* [Activity] In the listing below, print exactly the lines between the line holding "Within HSE06 hybrid" and the line holding "Within r2SCAN+rVV10, Pmmn", inclusive, and no more.
[[ Record extracts, beginning ]]
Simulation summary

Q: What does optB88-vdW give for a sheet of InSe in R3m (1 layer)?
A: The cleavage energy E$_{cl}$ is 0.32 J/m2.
[[ Record extracts, end ]]
[[ Record extracts, beginning ]]
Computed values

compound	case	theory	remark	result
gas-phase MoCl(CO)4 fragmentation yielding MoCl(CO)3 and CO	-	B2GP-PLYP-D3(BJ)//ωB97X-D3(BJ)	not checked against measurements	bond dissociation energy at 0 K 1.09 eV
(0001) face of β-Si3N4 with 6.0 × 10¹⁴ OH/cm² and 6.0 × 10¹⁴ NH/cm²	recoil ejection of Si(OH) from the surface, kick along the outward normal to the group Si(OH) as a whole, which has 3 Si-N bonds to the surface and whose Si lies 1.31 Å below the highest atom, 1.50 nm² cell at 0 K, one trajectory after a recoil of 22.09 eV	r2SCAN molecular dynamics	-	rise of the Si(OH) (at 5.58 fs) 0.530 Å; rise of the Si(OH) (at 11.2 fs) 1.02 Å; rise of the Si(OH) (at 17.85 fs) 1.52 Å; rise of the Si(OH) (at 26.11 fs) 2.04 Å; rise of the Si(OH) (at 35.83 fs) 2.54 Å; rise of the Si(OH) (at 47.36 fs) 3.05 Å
[[ Record extracts, end ]]
[[ Record extracts, beginning ]]
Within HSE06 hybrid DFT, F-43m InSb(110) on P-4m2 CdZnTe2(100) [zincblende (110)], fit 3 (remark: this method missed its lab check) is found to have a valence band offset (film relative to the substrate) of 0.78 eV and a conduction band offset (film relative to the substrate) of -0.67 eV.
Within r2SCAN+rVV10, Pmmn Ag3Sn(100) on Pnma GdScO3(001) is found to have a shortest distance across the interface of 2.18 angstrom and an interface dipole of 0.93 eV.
[[ Record extracts, end ]]
* [Written answer]
Within HSE06 hybrid DFT, F-43m InSb(110) on P-4m2 CdZnTe2(100) [zincblende (110)], fit 3 (remark: this method missed its lab check) is found to have a valence band offset (film relative to the substrate) of 0.78 eV and a conduction band offset (film relative to the substrate) of -0.67 eV.
Within r2SCAN+rVV10, Pmmn Ag3Sn(100) on Pnma GdScO3(001) is found to have a shortest distance across the interface of 2.18 angstrom and an interface dipole of 0.93 eV.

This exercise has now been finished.